_PROBLEM REQUIREMENTS_:
Every line from the line containing "trigonal AuCuInSn in" through the final line of the data is to be printed exactly; no other line is to appear.

[RECORDS SHOWN Boundary: Start]

{"formula": "F₄Mg₁₅NO₁₄Ti₂", "sg": "Pm, no. 6", "xc": "r²SCAN", "width of the transparency window above the lowest plasmon [eV]": 0.21, "width of the energy window where the principal components of Re ε differ in sign [eV]": 0.83, "chroma": 11, "L* colour parameter": 35, "a* (CIE 1976 L*a*b*)": 7, "b* (yellowness/blueness)": 8}
{"formula": "Hf6O", "sg": "P-31c", "case": "(2-1-12) surface", "xc": "r²SCAN", "work function [eV]": 3.98}
{"formula": "Ni₃O₈Zn₂", "sg": "C2/m, no. 12", "xc": "strained cells' levels (r2SCAN, without spin-orbit coupling)", "deformation potential constant E_1 for electrons [eV]": 3.0}
{"formula": "Be₄O₇Sn₂", "sg": "P6₃mc, no. 186", "xc": "r²SCAN", "enthalpy of formation [eV per atom]": -2.41}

Calculated properties

YGa5Al [P4/mmm] was studied in r2SCAN, where its interband part of Im ε(ω) at a photon energy of 3 eV equals 13 and its interband part of Im ε(ω) at a photon energy of 5 eV equals 6.4.
C12H10I3N2Sb [P-1] was studied in r²SCAN+rVV10, where its mean N Bader volume equals 14.4 Å^3, its mean H Bader volume equals 6.3 Å^3, its mean C Bader volume equals 11.0 Å^3, its mean Sb Bader volume equals 22.3 Å^3 and its mean I Bader volume equals 50.1 Å^3.
Within r²SCAN+rVV10, ZnCaBaSb2 [#36] is found to have a theoretical min. direct gap (incl. SOC) of 0.50 eV.
Within r2SCAN, ScBiLaO2 [#63] is found to have a reflectivity for light of wavelength 450 nm of 27 %, a reflectivity for light of wavelength 550 nm of 19 %, a reflectivity for light of wavelength 633 nm of 24 % and a reflectivity for light of wavelength 650 nm of 28 %.
LaScRuO6 [P312] was studied in r2SCAN, where its unscreened free-electron (Drude) plasma energy equals 0.99 eV, its lowest unscreened intraband plasma energy over electric-field directions equals 0.73 eV, its lowest plasmon energy equals 0.86 eV, its photon-energy span of the clear window above the plasmon equals 0.53 eV, its solar absorptance of an opaque sample equals 75 % and its fraction of daylight transmitted by a 10-nm-thick film equals 57 %.
Within r2SCAN, Au2MgCa [#166] is found to have an interband part of Im ε(ω) at a photon energy of 3 eV of 4.3 and an interband part of Im ε(ω) at a photon energy of 5 eV of 4.6.
Within r2SCAN, Mg7In3 [C2/m] is found to have an In 5s PDOS at EF (states/eV/In atom) of 0.073 and an In 5p PDOS at EF (states/eV/In atom) of 0.55.
Within r²SCAN+U, Zn3MnO4 [Pmn21] is found to have a depth of the opposite-spin VBM below the overall VBM of 1.16 eV and an energy of the other spin channel's band edge above the conduction band minimum of 0.37 eV.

DFT results

1T-TiSe2 in P-3m1 by PBE+D3(BJ) => mass per unit volume 5.558 g/cc, average nearest-neighbor distance 2.541 Å, a 3.482 Å, cell length c 5.857 Å, avg. NN distance at the Ti site (6 neighbors) 2.541 Å; vs measured: density = 5.26 g/cm³ (hexagonal), a = 3.53 Å (hexagonal)
trigonal AuCuInSn in P3m1, no. 156 by DFT-PBE => lowest optical-branch frequency at the BZ center (negative for an imaginary mode) 81.59 1/cm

According to r²SCAN, tetragonal ordered Sr₀.₅Ca₀.₅ZnCl₄ (I4̄, no. 82) (remark: doubtful: it includes the strain energy of another functional's geometry) has an energy of mixing from SrZnCl4 and CaZnCl4 in the I41/a structure of 2.809 meV/atom.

[RECORDS SHOWN Boundary: End]

_SOLUTION FOR THIS EXERCISE_:
trigonal AuCuInSn in P3m1, no. 156 by DFT-PBE => lowest optical-branch frequency at the BZ center (negative for an imaginary mode) 81.59 1/cm

According to r²SCAN, tetragonal ordered Sr₀.₅Ca₀.₅ZnCl₄ (I4̄, no. 82) (remark: doubtful: it includes the strain energy of another functional's geometry) has an energy of mixing from SrZnCl4 and CaZnCl4 in the I41/a structure of 2.809 meV/atom.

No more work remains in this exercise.